Task goal
Would you count the lines below that contain the string "charge" and reply with that number only?

[Collected data]
Relaxed point defects in HgSrCs4F8 (P4/mbm)

Each is one defect in a periodic cell, named by the atoms that it adds and removes. Nearby atoms may have rearranged, and its site needn't be the most stable one. Unless it was free, the lattice is the bulk crystal's, which may come from another functional.

One interstitial Hg atom (Cs32F64Hg9Sr8, charge +2), loosely relaxed in r2SCAN:
113
Lattice="13.2105 0 0 0 13.2105 0 0 0 14.8498" pbc="T T T"
Hg 9.936 6.575 0.038
Hg 6.582 9.931 0.044
Hg 3.27 0.031 0.083
F 4.921 1.579 0.128
F 11.594 1.698 0.116
Hg 0.04 3.26 0.106
F 1.6 4.921 0.117
F 1.716 11.595 0.121
F 11.639 4.878 0.286
F 4.881 11.632 0.296
Cs 3.514 3.513 1.923
Cs 12.996 12.993 1.924
Cs 9.753 3.282 2.086
Cs 6.641 6.642 2.054
Cs 0.025 6.752 2.084
Cs 3.302 9.765 2.098
Cs 9.875 9.869 2.056
Cs 6.745 13.208 2.099
F 6.617 3.309 2.206
F 3.33 6.626 2.186
F 13.208 9.874 2.204
F 9.867 13.185 2.184
F 9.895 6.609 2.26
F 6.62 9.883 2.274
F 2.819 0.467 2.631
F 0.454 2.818 2.585
Hg 1.635 1.66 4.17
F 0.017 0.254 4.825
F 3.028 3.289 4.819
F 6.608 6.581 5.044
F 9.936 9.888 5.045
F 9.735 3.429 5.058
Cs 12.58 3.927 5.091
Cs 3.357 6.679 5.125
F 13.089 6.768 5.053
F 3.463 9.786 5.07
Cs 3.898 12.622 5.135
F 6.741 13.05 5.07
Cs 9.837 13.167 5.126
Cs 6.682 3.356 5.165
Cs 9.772 6.731 5.157
Cs 6.728 9.783 5.216
Cs 13.165 9.828 5.159
F 2.019 1.282 6.511
Sr 0.067 0.095 7.342
F 5.1 1.797 7.252
F 11.903 2.024 7.285
Sr 3.207 3.231 7.34
F 1.275 4.599 7.289
F 4.695 5.063 7.325
F 1.503 11.414 7.263
F 11.443 11.824 7.325
F 8.544 1.406 7.402
F 11.208 5.302 7.422
F 1.892 7.97 7.4
Sr 6.662 0.009 7.516
Sr 9.896 3.315 7.503
F 7.99 4.684 7.541
Sr 6.577 6.558 7.472
Sr 13.198 6.609 7.494
F 8.414 8.096 7.511
F 5.131 8.397 7.53
F 11.83 8.516 7.541
Sr 3.292 9.852 7.514
Sr 9.955 9.933 7.471
F 8.11 11.373 7.534
F 4.88 11.633 7.652
F 0.211 0.185 9.708
F 3.101 3.054 9.701
Cs 6.551 3.278 9.74
Cs 3.316 6.614 9.729
Cs 6.636 9.868 9.742
Cs 0.029 9.952 9.744
Cs 9.907 13.192 9.73
Cs 13.127 3.382 9.802
Cs 9.885 6.639 9.76
Cs 3.34 13.166 9.776
F 6.67 0.144 9.899
F 9.937 3.276 9.886
F 6.533 6.543 9.88
F 0.035 6.59 9.881
F 3.172 9.838 9.899
F 9.976 9.974 9.88
F 10.019 0.082 12.582
F 6.475 3.234 12.606
F 3.223 6.483 12.581
F 0.075 10.015 12.606
F 3.336 13.186 12.614
Cs 0.043 0.043 12.697
Cs 3.256 3.255 12.693
F 13.198 3.322 12.654
F 9.99 6.525 12.663
F 6.512 9.997 12.663
Cs 9.961 3.306 12.796
Cs 6.636 6.625 12.783
Cs 13.209 6.556 12.797
Cs 9.895 9.877 12.782
Cs 3.311 9.973 12.795
Cs 6.545 13.203 12.795
F 5.011 5.01 14.748
F 11.51 11.506 14.742
Hg 9.903 0.002 14.788
F 1.661 1.646 14.823
F 8.249 1.644 14.821
Hg 6.602 3.29 14.811
F 8.276 4.932 14.841
Hg 3.3 6.607 14.789
F 11.579 8.235 14.84
F 1.665 8.264 14.82
F 4.939 8.28 14.827
F 8.26 8.255 14.811
Hg 0.012 9.907 14.812
F 8.238 11.565 14.824

One interstitial Hg atom (Cs32F64Hg9Sr8, charge +1, atomic moments summing to 0.8 μB), loosely relaxed in r2SCAN:
113
Lattice="13.2105 0 0 0 13.2105 0 0 0 14.8498" pbc="T T T"
Hg 9.926 6.584 0.015
Hg 6.583 9.928 0.019
Hg 3.275 0.026 0.113
F 4.951 1.612 0.082
F 11.55 1.683 0.076
Hg 0.021 3.279 0.113
F 1.621 4.956 0.075
F 1.692 11.557 0.083
F 11.598 4.911 0.247
F 4.903 11.607 0.272
Cs 3.476 3.486 1.935
Cs 13.024 13.034 1.936
Cs 6.712 0.014 2.092
Cs 9.795 3.271 2.08
Cs 6.635 6.634 2.051
Cs 0.032 6.71 2.079
Cs 3.288 9.797 2.092
Cs 9.877 9.877 2.052
F 6.649 3.317 2.209
F 3.33 6.66 2.201
F 13.197 9.853 2.211
F 9.841 13.182 2.202
F 9.85 6.656 2.252
F 6.661 9.847 2.259
F 2.997 0.305 2.438
F 0.257 3.038 2.406
Hg 1.629 1.674 4.143
F 13.074 0.024 4.876
F 3.289 3.432 4.877
Cs 6.635 3.393 5.135
F 9.718 3.475 5.056
Cs 12.614 3.889 5.052
Cs 3.399 6.639 5.124
F 6.622 6.586 5.066
Cs 9.788 6.719 5.147
F 13.032 6.79 5.053
F 3.525 9.79 5.068
F 9.927 9.884 5.068
Cs 13.12 9.875 5.139
Cs 3.836 12.677 5.128
F 6.724 12.988 5.07
Cs 9.873 13.117 5.125
Cs 6.726 9.785 5.203
F 2.098 1.2 6.887
Sr 0.051 0.058 7.32
F 5.189 1.865 7.317
F 11.877 1.992 7.317
Sr 3.243 3.246 7.319
F 1.308 4.63 7.314
F 1.432 11.324 7.315
F 8.544 1.382 7.391
F 4.714 5.111 7.425
F 11.249 5.262 7.4
F 1.917 7.968 7.389
F 11.394 11.803 7.424
Sr 6.639 0.005 7.499
Sr 9.895 3.299 7.489
Sr 0.002 6.615 7.486
Sr 6.591 6.571 7.501
F 8.427 8.087 7.49
F 5.147 8.425 7.529
F 11.814 8.507 7.549
Sr 3.293 9.875 7.497
Sr 9.943 9.922 7.502
F 8.088 11.36 7.533
F 8.002 4.696 7.55
F 4.861 11.65 7.693
Cs 3.271 0.033 9.732
F 0.215 0.172 9.723
F 3.129 3.082 9.723
Cs 6.536 3.267 9.734
Cs 3.322 6.627 9.735
Cs 0.037 9.97 9.731
Cs 9.886 13.189 9.733
Cs 13.182 3.329 9.774
Cs 9.914 6.6 9.768
Cs 6.644 9.862 9.754
F 6.73 0.18 9.886
F 9.956 3.304 9.877
F 6.565 6.624 9.895
F 13.208 6.559 9.874
F 3.128 9.783 9.884
F 9.892 9.947 9.897
F 10.053 0.045 12.577
F 6.459 3.263 12.586
F 3.251 6.453 12.577
F 10.002 6.507 12.64
F 0.034 10.048 12.587
F 6.485 10.022 12.643
F 3.352 13.165 12.648
Cs 0.027 0.035 12.715
Cs 3.264 3.272 12.715
F 13.169 3.347 12.672
Cs 9.988 3.3 12.793
Cs 0 6.525 12.791
Cs 6.619 6.603 12.783
Cs 9.914 9.894 12.786
Cs 3.305 9.999 12.794
Cs 6.516 13.205 12.792
Hg 9.903 0 14.798
F 1.654 1.649 14.75
F 8.248 1.644 14.803
Hg 6.603 3.296 14.807
F 8.282 4.928 14.831
F 5.018 5.017 14.787
Hg 3.302 6.607 14.797
F 11.582 8.231 14.832
F 1.661 8.265 14.803
F 4.935 8.28 14.822
F 8.256 8.258 14.788
Hg 0.005 9.907 14.808
F 11.497 11.495 14.792
F 8.233 11.573 14.822

F in place of one Cs atom (Cs31F65Hg8Sr8, charge -2), relaxed in r2SCAN:
112
Lattice="13.2105 0 0 0 13.2105 0 0 0 14.8498" pbc="T T T"
F 4.966 1.629 0.007
Hg 0.014 3.286 0.009
F 4.957 8.256 0.003
F 8.252 8.262 0.016
Hg 6.611 9.902 0.034
F 1.675 11.54 0.003
Hg 3.314 13.197 0.025
F 4.963 11.548 0.068
Cs 6.635 0.029 2.1
Cs 9.989 3.296 2.117
Cs 0.006 6.52 2.117
Cs 6.554 6.55 2.085
Cs 3.272 9.877 2.099
Cs 9.959 9.96 2.087
Cs 13.207 0.042 2.158
F 0.037 3.263 2.179
Cs 3.258 3.306 2.161
F 6.626 3.28 2.229
F 3.342 6.622 2.214
F 9.947 6.566 2.195
F 0.018 9.883 2.23
F 9.88 13.177 2.215
F 6.633 9.887 2.287
F 3.302 13.203 2.285
F 9.604 3.129 4.92
F 0.187 6.884 4.919
F 3.731 3.522 4.994
F 6.585 6.639 5.018
Cs 9.629 6.885 4.995
F 9.878 9.937 5.02
F 3.398 9.959 5.019
F 12.996 12.797 4.992
F 6.558 13.125 5.019
Cs 9.866 0.044 5.164
Cs 6.682 3.265 5.24
Cs 3.264 6.646 5.164
Cs 0.041 9.829 5.239
Cs 6.584 9.926 5.212
Cs 3.395 13.125 5.209
F 12.626 3.887 7.231
F 10.704 5.812 7.202
F 1.926 1.377 7.265
Sr 10.196 3.432 7.272
Sr 13.082 6.316 7.272
F 8.144 8.371 7.326
Sr 6.656 0.036 7.443
Sr 13.18 0.073 7.351
F 11.192 1.277 7.446
F 4.958 1.66 7.449
Sr 3.231 3.334 7.352
F 8.11 4.719 7.435
F 2.026 5.321 7.444
F 4.905 8.159 7.436
F 11.795 8.407 7.436
Sr 3.27 9.858 7.442
F 1.644 11.553 7.443
F 8.353 11.611 7.432
F 8.299 1.73 7.488
Sr 6.63 6.536 7.457
F 1.572 8.218 7.486
Sr 9.977 9.886 7.458
F 5.023 11.492 7.464
F 5.016 4.855 7.807
F 11.658 11.5 7.802
Cs 3.274 0.03 9.618
Cs 9.862 0.068 9.647
Cs 6.772 3.234 9.611
Cs 3.237 6.651 9.645
Cs 0.067 9.75 9.611
Cs 9.88 6.634 9.714
Cs 6.636 9.88 9.661
F 0.186 0.186 9.814
F 3.118 3.118 9.813
Cs 0.097 3.205 9.802
F 10.044 3.384 9.786
F 13.128 6.462 9.786
F 6.669 0 9.864
F 6.772 6.791 9.867
F 3.302 9.844 9.863
F 9.727 9.755 9.868
F 6.609 3.279 12.594
F 3.34 6.594 12.571
F 9.888 6.625 12.608
F 0.015 9.896 12.593
F 6.582 9.928 12.622
F 3.361 13.159 12.604
F 9.926 13.18 12.571
Cs 3.342 3.268 12.73
Cs 9.924 3.309 12.726
F 13.191 3.307 12.666
Cs 6.606 6.611 12.749
Cs 13.202 6.59 12.724
Cs 0.033 13.172 12.733
Cs 3.329 9.919 12.763
Cs 9.901 9.903 12.751
Cs 6.592 13.189 12.763
F 1.686 1.616 14.787
F 8.273 1.643 14.816
F 11.562 1.613 14.807
Hg 6.616 3.288 14.843
F 1.689 4.946 14.795
F 4.951 4.93 14.839
F 8.236 4.962 14.821
F 11.557 4.956 14.775
Hg 3.31 6.593 14.817
Hg 9.909 6.602 14.831
F 1.661 8.24 14.817
F 11.547 8.276 14.827
Hg 0.012 9.894 14.843
F 8.262 11.55 14.846
F 11.579 11.556 14.839
Hg 9.918 13.201 14.818

F in place of one Sr atom (Cs32F65Hg8Sr7, charge -1), relaxed in r2SCAN:
112
Lattice="13.2105 0 0 0 13.2105 0 0 0 14.8498" pbc="T T T"
F 4.939 1.646 0.042
F 8.238 1.66 0.021
F 11.523 1.674 0.044
Hg 6.592 3.309 0.013
Hg 13.206 3.308 0.038
F 4.937 4.947 0.017
F 1.644 4.952 0.042
F 8.247 4.962 -0.001
F 11.55 4.952 0.008
Hg 3.298 6.603 0.013
Hg 9.898 6.607 0.002
F 1.632 8.234 0.028
F 8.263 8.269 0.011
F 11.546 8.252 0.023
Hg 13.201 9.887 0.009
F 1.668 11.52 0.037
F 11.517 11.531 0.009
F 4.953 11.557 0.001
Hg 3.3 13.2 0.03
F 1.669 1.669 0.074
Cs 13.181 13.189 1.937
Cs 6.562 0.009 2.102
Cs 3.284 3.287 2.126
Cs 9.906 3.315 2.098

Problem solution
4